YOUR ASSIGNMENT.
What appears from the first line of the records below through the line containing "lattice match 2." must be reproduced verbatim.

Stored data entries
════
Calculated properties

Q: What does r2SCAN+rVV10 with HSE06 band edges give for the F-43m ZnS (100)/I4/mmm Ca4Sb2O (001) interface?
A: The valence-band edge of ZnS above that of Ca4Sb2O is -1.88 eV and the conduction-band edge of ZnS above that of Ca4Sb2O is 0.161 eV.

Task: estimate the r2SCAN+rVV10 with HSE06 band edges result for the P-4m2 AlInP2 (001) [zincblende (100)]/Pm-3m BaSnO3 (100) interface, lattice match 2.
Answer: valence-band edge of AlInP2 above that of BaSnO3 1.98 eV and conduction-band edge of AlInP2 above that of BaSnO3 1.58 eV

Task: estimate the r2SCAN+rVV10 with HSE06 band edges result for the P-3m1 La2O2S (01-11)/Pm-3m SrTiO3 (100) interface.
Answer: valence-band edge of La2O2S above that of SrTiO3 0.624 eV and conduction-band edge of La2O2S above that of SrTiO3 1.37 eV

Q: What does r2SCAN+rVV10 with HSE06 band edges give for the F-43m ScNiSb (110)/F-43m ZnTe (110) interface?
A: The valence-band edge of ScNiSb above that of ZnTe is 1.34 eV and the conduction-band edge of ScNiSb above that of ZnTe is -0.334 eV.

Q: What does r2SCAN+rVV10 with HSE06 band edges give for P42/mnm MgF2(100) on C2/m In2Ge2O7(111), fit 2?
A: The valence-band edge of MgF2 above that of In2Ge2O7 is -3.03 eV and the conduction-band edge of MgF2 above that of In2Ge2O7 is 2.72 eV.

Task: estimate the r2SCAN+rVV10 with HSE06 band edges result for the P4mm BaTiO3 (100)/R-3m MgAl2Se4 (0001) interface.
Answer: valence-band edge of BaTiO3 above that of MgAl2Se4 -1.77 eV and conduction-band edge of BaTiO3 above that of MgAl2Se4 -0.446 eV

Q: What does r2SCAN+rVV10 with HSE06 band edges give for the P4/nmm BaHCl (001)/F-43m GaAs (110) interface?
A: The valence-band edge of BaHCl above that of GaAs is -1.34 eV and the conduction-band edge of BaHCl above that of GaAs is 1.79 eV.

Task: estimate the r2SCAN+rVV10 with HSE06 band edges result for the R-3m RbLuSe2 (11-20)/Fd-3m Ge (110) interface.
Answer: valence-band edge of RbLuSe2 above that of Ge -1.62 eV and conduction-band edge of RbLuSe2 above that of Ge 0.368 eV

Q: What does r2SCAN+rVV10 with HSE06 band edges give for the Pm-3m BaZrO3 (100)/F-43m GaP (110) interface?
A: The valence-band edge of BaZrO3 above that of GaP is -2.06 eV and the conduction-band edge of BaZrO3 above that of GaP is 0.410 eV.

Task: estimate the r2SCAN+rVV10 with HSE06 band edges result for R-3m KYS2(10-11) on Fd-3m Si(100).
Answer: valence-band edge of KYS2 above that of Si -1.84 eV and conduction-band edge of KYS2 above that of Si 0.291 eV

Q: What does r2SCAN+rVV10 with HSE06 band edges give for Pca21 HfO2(110) on Cc Cu2GeS3(010)?
A: The valence-band edge of HfO2 above that of Cu2GeS3 is -3.22 eV and the conduction-band edge of HfO2 above that of Cu2GeS3 is 1.59 eV.

Q: What does r2SCAN+rVV10 with HSE06 band edges give for the R-3 MgTiO3 (0001)/P-3m1 Ge2Sb2Te5 (0001) interface?
A: The valence-band edge of MgTiO3 above that of Ge2Sb2Te5 is -2.16 eV and the conduction-band edge of MgTiO3 above that of Ge2Sb2Te5 is 2.77 eV.

Task: estimate the r2SCAN+rVV10 with HSE06 band edges result for the I-42d SiO2 (001)/Fm-3m PbSe (100) interface.
Answer: valence-band edge of SiO2 above that of PbSe -4.40 eV and conduction-band edge of SiO2 above that of PbSe 3.12 eV

Q: What does r2SCAN+rVV10 with HSE06 band edges give for the R-3m Sb2Te2Se (0001)/F-43m GaAs (111)B interface?
A: The valence-band edge of Sb2Te2Se above that of GaAs is -0.461 eV and the conduction-band edge of Sb2Te2Se above that of GaAs is -1.56 eV.

Task: estimate the r2SCAN+rVV10 with HSE06 band edges result for the I4/mmm Ca4Bi2O (001)/P41212 SiO2 (001) interface.
Answer: valence-band edge of Ca4Bi2O above that of SiO2 4.93 eV and conduction-band edge of Ca4Bi2O above that of SiO2 -1.70 eV

Task: estimate the r2SCAN+rVV10 with HSE06 band edges result for the C2/c Bi2Se3O10 (100)/Fm-3m GeTe (111) interface.
Answer: valence-band edge of Bi2Se3O10 above that of GeTe -4.34 eV and conduction-band edge of Bi2Se3O10 above that of GeTe 0.0699 eV

Q: What does r2SCAN+rVV10 with HSE06 band edges give for P2/c ZnWO4(110) on Cmc21 BaZnF4(010)?
A: The valence-band edge of ZnWO4 above that of BaZnF4 is 1.33 eV and the conduction-band edge of ZnWO4 above that of BaZnF4 is -1.49 eV.

Task: estimate the r2SCAN+rVV10 with HSE06 band edges result for the P-3m1 HfS2 (0001)/P63mc AlN (0001)A interface.
Answer: valence-band edge of HfS2 above that of AlN 2.75 eV and conduction-band edge of HfS2 above that of AlN -1.05 eV

Task: estimate the r2SCAN+rVV10 with HSE06 band edges result for the Fm-3m Li2O (111)/R-3m Sb2Te3 (0001) interface.
Answer: valence-band edge of Li2O above that of Sb2Te3 -0.744 eV and conduction-band edge of Li2O above that of Sb2Te3 5.71 eV

Q: What does r2SCAN+rVV10 with HSE06 band edges give for the Fm-3m NaI (100)/Fd-3m Si (111) interface?
A: The valence-band edge of NaI above that of Si is -2.56 eV and the conduction-band edge of NaI above that of Si is 0.796 eV.

Q: What does r2SCAN+rVV10 with HSE06 band edges give for the P-3m1 ZrSe2 (0001)/Pnnm RuP2 (010) interface?
A: The valence-band edge of ZrSe2 above that of RuP2 is 0.409 eV and the conduction-band edge of ZrSe2 above that of RuP2 is 0.208 eV.

Q: What does r2SCAN+rVV10 with HSE06 band edges give for the I-42m Ag2BaGeS4 (001)/P42/mnm MgTa2O6 (100) interface?
A: The valence-band edge of Ag2BaGeS4 above that of MgTa2O6 is 2.57 eV and the conduction-band edge of Ag2BaGeS4 above that of MgTa2O6 is -0.248 eV.

Q: What does r2SCAN+rVV10 with HSE06 band edges give for the Fm-3m NiO (100)/I4/mcm KN3 (001) interface?
A: The valence-band edge of NiO above that of KN3 is 1.17 eV and the conduction-band edge of NiO above that of KN3 is 0.276 eV.

Task: estimate the r2SCAN+rVV10 with HSE06 band edges result for the Pnma SrH2 (100)/Fd-3m Ge (111) interface.
Answer: valence-band edge of SrH2 above that of Ge -2.08 eV and conduction-band edge of SrH2 above that of Ge 1.46 eV

Task: estimate the r2SCAN+rVV10 with HSE06 band edges result for the I4/mmm BaO2 (001)/Pnma NdRhO3 (100) interface (remark: 4f levels left out).
Answer: valence-band edge of BaO2 above that of NdRhO3 -0.771 eV and conduction-band edge of BaO2 above that of NdRhO3 0.823 eV

Q: What does r2SCAN+rVV10 with HSE06 band edges give for the Fm-3m PbSe (100)/P4/mbm KAlF4 (001) interface?
A: The valence-band edge of PbSe above that of KAlF4 is 3.88 eV and the conduction-band edge of PbSe above that of KAlF4 is -5.51 eV.

Task: estimate the r2SCAN+rVV10 with HSE06 band edges result for P42/mnm SnO2(100) on I4/mmm Ca4Bi2O(001).
Answer: valence-band edge of SnO2 above that of Ca4Bi2O -3.52 eV and conduction-band edge of SnO2 above that of Ca4Bi2O -1.59 eV

Q: What does r2SCAN+rVV10 with HSE06 band edges give for Fd-3m MgAl2O4(111) on Pnnm RuSb2(010)?
A: The valence-band edge of MgAl2O4 above that of RuSb2 is -3.54 eV and the conduction-band edge of MgAl2O4 above that of RuSb2 is 3.20 eV.

Task: estimate the r2SCAN+rVV10 with HSE06 band edges result for the Fm-3m PbSe (100)/P63mc AlN (10-10) interface.
Answer: valence-band edge of PbSe above that of AlN 2.16 eV and conduction-band edge of PbSe above that of AlN -3.17 eV

Task: estimate the r2SCAN+rVV10 with HSE06 band edges result for the Fm-3m CaF2 (110)/P-4m2 CdZnTe2 (100) [zincblende (110)] interface.
Answer: valence-band edge of CaF2 above that of CdZnTe2 -4.72 eV and conduction-band edge of CaF2 above that of CdZnTe2 3.25 eV

Q: What does r2SCAN+rVV10 with HSE06 band edges give for the P63/mmc WSe2 (0001)/P42/mnm MgF2 (101) interface?
A: The valence-band edge of WSe2 above that of MgF2 is 5.54 eV and the conduction-band edge of WSe2 above that of MgF2 is -2.68 eV.

Q: What does r2SCAN+rVV10 with HSE06 band edges give for the P63/mmc BN (0001)/Fddd BaAu2P4 (011) interface?
A: The valence-band edge of BN above that of BaAu2P4 is -2.18 eV and the conduction-band edge of BN above that of BaAu2P4 is 2.57 eV.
════
ANSWER SECTION.
Calculated properties

Q: What does r2SCAN+rVV10 with HSE06 band edges give for the F-43m ZnS (100)/I4/mmm Ca4Sb2O (001) interface?
A: The valence-band edge of ZnS above that of Ca4Sb2O is -1.88 eV and the conduction-band edge of ZnS above that of Ca4Sb2O is 0.161 eV.

Task: estimate the r2SCAN+rVV10 with HSE06 band edges result for the P-4m2 AlInP2 (001) [zincblende (100)]/Pm-3m BaSnO3 (100) interface, lattice match 2.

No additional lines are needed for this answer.